▶ [Action item]
Return exactly the span of lines in the following data that opens with the line containing "When AlInP2 (001)" and closes with the line containing "When ScNbO4 (010)". Include nothing else.

▶ [Data for processing]

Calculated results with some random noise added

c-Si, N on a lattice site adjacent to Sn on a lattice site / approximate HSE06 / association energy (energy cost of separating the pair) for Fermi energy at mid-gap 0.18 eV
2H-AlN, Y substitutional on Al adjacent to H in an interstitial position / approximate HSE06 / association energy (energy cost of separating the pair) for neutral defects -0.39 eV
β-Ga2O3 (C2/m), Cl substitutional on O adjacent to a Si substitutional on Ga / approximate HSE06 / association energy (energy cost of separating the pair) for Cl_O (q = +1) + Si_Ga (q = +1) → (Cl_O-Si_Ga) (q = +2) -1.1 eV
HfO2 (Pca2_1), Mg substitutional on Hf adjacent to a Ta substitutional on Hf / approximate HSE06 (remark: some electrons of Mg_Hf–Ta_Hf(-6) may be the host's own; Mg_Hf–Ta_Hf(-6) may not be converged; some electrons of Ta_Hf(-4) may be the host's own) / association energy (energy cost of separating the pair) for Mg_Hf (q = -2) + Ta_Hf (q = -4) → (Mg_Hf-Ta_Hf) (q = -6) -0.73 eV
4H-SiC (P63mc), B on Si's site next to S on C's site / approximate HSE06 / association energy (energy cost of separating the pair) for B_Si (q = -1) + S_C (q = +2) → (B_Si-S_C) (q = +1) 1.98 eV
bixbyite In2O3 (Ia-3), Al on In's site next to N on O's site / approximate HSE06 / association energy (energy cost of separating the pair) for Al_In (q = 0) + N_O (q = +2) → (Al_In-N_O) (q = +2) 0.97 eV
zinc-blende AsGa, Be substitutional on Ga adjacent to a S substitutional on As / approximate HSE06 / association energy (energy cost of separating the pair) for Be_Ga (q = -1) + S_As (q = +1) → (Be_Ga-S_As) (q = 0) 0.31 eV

* * *

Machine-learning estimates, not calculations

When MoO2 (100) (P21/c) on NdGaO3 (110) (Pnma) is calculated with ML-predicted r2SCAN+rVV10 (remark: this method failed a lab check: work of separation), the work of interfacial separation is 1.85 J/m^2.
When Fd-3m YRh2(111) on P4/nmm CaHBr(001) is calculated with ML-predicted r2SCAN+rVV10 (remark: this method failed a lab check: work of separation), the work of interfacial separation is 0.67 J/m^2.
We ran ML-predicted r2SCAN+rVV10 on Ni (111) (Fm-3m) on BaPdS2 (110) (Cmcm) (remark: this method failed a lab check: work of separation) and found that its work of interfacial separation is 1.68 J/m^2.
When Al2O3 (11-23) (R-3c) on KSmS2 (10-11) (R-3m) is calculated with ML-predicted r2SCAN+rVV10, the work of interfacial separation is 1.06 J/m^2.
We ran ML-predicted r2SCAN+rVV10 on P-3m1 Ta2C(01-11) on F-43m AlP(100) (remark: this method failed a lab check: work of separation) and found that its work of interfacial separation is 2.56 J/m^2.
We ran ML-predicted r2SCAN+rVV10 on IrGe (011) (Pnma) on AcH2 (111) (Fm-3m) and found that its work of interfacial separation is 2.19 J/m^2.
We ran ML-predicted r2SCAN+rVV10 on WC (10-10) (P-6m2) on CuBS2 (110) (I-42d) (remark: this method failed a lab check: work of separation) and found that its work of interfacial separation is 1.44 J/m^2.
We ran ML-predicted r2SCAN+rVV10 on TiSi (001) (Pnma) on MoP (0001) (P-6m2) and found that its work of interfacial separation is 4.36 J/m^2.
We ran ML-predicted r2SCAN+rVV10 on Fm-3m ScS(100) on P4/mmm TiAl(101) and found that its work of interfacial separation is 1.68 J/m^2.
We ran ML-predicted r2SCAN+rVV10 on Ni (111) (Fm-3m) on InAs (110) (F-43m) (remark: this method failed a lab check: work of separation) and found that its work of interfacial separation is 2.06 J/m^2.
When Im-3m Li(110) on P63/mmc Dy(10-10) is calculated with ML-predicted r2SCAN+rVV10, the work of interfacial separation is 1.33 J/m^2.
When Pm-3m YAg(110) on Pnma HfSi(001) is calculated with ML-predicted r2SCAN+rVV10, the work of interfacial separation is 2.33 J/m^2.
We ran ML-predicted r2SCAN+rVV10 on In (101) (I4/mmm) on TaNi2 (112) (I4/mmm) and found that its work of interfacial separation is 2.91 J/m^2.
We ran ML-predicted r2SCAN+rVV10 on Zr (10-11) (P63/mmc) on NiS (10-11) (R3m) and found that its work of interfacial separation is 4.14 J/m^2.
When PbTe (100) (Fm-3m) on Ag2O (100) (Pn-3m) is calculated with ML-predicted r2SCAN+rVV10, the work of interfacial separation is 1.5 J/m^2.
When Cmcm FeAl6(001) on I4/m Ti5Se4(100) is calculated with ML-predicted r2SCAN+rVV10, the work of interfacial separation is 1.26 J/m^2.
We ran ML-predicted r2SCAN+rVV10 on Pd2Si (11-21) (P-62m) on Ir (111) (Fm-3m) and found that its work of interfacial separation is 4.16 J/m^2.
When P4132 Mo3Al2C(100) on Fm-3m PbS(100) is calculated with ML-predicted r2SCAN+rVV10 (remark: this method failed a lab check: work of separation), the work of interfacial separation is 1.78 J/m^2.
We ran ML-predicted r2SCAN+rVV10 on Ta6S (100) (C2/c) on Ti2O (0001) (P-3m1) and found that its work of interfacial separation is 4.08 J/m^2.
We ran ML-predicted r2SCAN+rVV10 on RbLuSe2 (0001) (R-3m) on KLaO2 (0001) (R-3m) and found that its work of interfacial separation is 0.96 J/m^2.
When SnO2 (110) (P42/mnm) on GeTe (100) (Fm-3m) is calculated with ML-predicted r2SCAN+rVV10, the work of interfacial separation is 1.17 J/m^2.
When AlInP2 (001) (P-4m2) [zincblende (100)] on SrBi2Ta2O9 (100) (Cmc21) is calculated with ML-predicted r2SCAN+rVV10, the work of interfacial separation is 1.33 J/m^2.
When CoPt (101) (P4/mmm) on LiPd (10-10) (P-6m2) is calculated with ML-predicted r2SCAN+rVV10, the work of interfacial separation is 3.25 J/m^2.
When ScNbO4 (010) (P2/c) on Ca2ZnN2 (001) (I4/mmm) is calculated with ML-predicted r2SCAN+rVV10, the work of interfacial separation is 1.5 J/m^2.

▶ [Answer section]
When AlInP2 (001) (P-4m2) [zincblende (100)] on SrBi2Ta2O9 (100) (Cmc21) is calculated with ML-predicted r2SCAN+rVV10, the work of interfacial separation is 1.33 J/m^2.
When CoPt (101) (P4/mmm) on LiPd (10-10) (P-6m2) is calculated with ML-predicted r2SCAN+rVV10, the work of interfacial separation is 3.25 J/m^2.
When ScNbO4 (010) (P2/c) on Ca2ZnN2 (001) (I4/mmm) is calculated with ML-predicted r2SCAN+rVV10, the work of interfacial separation is 1.5 J/m^2.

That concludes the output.